### [Work order]
For this exercise, return exactly the lines of the material below that begin at the one with "[PBEsol+DMFT] CsScMnI6 (space" and stop after the one with "[PBEsol+DMFT] Re₃Pd₅ (space".
▶
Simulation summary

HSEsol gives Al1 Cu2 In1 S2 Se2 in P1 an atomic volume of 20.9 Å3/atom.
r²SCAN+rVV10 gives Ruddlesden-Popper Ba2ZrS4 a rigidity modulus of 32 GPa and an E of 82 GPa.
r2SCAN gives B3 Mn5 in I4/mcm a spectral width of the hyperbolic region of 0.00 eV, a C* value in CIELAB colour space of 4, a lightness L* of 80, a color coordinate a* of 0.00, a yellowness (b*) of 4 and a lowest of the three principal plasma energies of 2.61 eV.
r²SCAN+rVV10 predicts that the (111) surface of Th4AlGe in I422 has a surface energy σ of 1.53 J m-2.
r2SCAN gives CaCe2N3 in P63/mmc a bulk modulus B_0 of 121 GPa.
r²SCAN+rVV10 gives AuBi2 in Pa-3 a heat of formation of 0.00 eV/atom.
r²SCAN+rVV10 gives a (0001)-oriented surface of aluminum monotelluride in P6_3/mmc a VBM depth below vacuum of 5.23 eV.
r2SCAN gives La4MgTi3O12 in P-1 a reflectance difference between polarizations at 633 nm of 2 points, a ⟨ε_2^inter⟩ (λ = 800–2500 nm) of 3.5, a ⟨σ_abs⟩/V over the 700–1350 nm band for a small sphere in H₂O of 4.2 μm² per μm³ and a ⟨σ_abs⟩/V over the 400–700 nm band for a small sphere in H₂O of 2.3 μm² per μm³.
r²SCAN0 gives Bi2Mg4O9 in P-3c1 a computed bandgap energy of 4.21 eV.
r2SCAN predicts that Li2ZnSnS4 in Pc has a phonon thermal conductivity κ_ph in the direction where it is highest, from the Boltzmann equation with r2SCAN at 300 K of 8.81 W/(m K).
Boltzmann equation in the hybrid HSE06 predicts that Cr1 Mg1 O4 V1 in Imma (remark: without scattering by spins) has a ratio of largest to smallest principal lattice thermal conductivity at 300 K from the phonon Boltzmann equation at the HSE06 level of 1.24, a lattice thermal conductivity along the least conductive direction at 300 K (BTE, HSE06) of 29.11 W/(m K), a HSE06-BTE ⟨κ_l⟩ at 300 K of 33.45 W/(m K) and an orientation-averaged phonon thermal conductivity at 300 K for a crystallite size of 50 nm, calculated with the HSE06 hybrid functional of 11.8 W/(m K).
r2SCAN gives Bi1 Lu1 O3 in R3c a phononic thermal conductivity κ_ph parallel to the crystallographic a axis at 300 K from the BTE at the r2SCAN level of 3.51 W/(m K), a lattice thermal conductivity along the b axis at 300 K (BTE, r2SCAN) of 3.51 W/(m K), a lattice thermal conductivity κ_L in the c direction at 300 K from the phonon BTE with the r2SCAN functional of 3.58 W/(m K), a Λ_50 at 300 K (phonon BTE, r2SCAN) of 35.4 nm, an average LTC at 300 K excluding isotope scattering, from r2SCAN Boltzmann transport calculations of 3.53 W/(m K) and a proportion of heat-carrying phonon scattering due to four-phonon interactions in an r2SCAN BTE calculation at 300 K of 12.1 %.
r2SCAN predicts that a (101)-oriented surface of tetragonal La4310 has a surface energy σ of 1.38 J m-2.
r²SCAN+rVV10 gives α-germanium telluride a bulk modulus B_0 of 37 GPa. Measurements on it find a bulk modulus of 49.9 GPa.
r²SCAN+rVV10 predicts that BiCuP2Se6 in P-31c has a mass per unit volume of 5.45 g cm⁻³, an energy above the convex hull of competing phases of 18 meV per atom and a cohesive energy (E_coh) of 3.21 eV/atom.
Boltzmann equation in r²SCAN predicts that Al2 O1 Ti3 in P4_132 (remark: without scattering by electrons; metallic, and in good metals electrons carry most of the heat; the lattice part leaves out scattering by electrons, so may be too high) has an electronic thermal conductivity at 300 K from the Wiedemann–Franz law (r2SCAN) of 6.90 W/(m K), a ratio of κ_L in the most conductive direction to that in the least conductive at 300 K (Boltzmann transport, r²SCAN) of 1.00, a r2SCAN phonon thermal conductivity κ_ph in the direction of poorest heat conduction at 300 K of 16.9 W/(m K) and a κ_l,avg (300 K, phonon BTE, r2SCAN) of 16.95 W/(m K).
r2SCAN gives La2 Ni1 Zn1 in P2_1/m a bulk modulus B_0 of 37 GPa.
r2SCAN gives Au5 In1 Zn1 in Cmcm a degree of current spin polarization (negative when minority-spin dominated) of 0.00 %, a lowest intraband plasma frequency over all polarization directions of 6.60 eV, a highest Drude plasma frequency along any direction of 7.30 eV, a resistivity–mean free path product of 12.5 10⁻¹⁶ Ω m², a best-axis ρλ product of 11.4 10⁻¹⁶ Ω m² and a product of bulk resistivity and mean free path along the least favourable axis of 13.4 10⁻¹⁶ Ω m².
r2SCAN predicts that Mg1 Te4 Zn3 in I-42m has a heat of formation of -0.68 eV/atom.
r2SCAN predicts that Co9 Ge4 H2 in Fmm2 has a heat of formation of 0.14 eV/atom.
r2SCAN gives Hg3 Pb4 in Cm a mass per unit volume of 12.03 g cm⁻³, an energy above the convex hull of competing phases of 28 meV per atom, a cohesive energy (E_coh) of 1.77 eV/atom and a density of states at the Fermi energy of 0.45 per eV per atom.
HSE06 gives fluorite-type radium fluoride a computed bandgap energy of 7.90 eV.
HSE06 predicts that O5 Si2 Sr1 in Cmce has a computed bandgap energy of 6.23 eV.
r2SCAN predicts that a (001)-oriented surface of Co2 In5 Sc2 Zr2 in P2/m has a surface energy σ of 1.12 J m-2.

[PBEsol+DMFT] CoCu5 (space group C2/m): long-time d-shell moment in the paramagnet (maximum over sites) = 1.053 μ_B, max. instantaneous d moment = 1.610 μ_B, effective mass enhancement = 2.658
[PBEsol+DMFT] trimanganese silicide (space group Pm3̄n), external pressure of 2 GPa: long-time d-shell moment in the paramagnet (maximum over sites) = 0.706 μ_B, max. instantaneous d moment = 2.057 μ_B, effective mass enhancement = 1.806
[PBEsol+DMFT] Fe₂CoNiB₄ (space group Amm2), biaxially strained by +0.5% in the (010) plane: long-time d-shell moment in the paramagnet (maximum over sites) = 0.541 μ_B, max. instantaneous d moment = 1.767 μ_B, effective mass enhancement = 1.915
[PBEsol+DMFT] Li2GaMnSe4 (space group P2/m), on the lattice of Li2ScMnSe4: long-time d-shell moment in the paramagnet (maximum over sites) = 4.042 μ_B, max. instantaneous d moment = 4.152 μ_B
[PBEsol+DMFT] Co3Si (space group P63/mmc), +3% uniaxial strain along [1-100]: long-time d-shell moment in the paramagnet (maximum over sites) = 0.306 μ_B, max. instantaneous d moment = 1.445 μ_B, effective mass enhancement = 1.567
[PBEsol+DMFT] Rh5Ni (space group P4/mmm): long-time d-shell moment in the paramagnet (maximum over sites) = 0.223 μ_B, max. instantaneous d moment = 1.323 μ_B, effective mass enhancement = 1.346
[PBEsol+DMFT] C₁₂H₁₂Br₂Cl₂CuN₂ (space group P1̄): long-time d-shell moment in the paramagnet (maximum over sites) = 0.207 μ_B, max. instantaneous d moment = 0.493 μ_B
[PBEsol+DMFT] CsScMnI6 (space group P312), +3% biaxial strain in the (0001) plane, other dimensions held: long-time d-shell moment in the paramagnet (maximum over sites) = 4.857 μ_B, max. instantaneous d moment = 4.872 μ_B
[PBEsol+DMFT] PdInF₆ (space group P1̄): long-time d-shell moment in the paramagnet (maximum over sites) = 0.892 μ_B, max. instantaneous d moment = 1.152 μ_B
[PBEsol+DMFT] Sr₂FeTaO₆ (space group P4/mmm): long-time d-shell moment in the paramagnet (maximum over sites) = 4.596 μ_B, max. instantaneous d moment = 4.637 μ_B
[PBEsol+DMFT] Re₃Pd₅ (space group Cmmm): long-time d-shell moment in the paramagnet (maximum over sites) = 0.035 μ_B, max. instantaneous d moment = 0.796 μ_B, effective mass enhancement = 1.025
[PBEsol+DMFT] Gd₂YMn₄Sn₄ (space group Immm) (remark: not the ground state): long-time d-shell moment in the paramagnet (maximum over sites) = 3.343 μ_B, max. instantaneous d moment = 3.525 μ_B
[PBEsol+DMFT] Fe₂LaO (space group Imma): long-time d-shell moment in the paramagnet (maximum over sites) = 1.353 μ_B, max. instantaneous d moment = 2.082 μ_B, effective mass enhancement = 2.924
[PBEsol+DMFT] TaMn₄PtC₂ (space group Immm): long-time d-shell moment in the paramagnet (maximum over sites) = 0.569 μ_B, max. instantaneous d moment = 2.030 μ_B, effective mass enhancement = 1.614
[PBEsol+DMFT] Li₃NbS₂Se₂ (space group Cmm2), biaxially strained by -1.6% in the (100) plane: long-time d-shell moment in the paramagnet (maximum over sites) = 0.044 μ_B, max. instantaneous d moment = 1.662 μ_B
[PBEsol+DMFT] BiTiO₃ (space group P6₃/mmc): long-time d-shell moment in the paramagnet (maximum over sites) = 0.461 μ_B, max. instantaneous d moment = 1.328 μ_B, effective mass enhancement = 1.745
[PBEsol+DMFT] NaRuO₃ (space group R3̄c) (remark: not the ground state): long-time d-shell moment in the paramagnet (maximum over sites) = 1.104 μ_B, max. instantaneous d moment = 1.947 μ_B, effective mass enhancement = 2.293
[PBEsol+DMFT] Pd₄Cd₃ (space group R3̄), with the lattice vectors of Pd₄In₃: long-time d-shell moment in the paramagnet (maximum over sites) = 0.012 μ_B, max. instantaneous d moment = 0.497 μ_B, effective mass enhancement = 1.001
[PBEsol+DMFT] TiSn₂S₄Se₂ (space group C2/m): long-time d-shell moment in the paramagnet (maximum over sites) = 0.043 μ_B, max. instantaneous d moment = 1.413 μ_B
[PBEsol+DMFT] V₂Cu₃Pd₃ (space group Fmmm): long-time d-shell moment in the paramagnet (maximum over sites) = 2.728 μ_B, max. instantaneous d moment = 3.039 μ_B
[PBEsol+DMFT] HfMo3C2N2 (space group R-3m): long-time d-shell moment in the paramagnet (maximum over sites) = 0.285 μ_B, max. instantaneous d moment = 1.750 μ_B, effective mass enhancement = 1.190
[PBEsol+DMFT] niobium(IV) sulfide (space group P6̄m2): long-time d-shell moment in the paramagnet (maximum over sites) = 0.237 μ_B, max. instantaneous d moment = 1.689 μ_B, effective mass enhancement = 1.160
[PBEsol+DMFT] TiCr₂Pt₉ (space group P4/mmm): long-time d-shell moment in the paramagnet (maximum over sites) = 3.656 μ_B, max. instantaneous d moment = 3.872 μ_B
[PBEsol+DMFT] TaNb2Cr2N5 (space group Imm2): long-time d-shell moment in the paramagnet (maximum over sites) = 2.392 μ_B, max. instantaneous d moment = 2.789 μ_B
◀
### [Response to the exercise]
[PBEsol+DMFT] CsScMnI6 (space group P312), +3% biaxial strain in the (0001) plane, other dimensions held: long-time d-shell moment in the paramagnet (maximum over sites) = 4.857 μ_B, max. instantaneous d moment = 4.872 μ_B
[PBEsol+DMFT] PdInF₆ (space group P1̄): long-time d-shell moment in the paramagnet (maximum over sites) = 0.892 μ_B, max. instantaneous d moment = 1.152 μ_B
[PBEsol+DMFT] Sr₂FeTaO₆ (space group P4/mmm): long-time d-shell moment in the paramagnet (maximum over sites) = 4.596 μ_B, max. instantaneous d moment = 4.637 μ_B
[PBEsol+DMFT] Re₃Pd₅ (space group Cmmm): long-time d-shell moment in the paramagnet (maximum over sites) = 0.035 μ_B, max. instantaneous d moment = 0.796 μ_B, effective mass enhancement = 1.025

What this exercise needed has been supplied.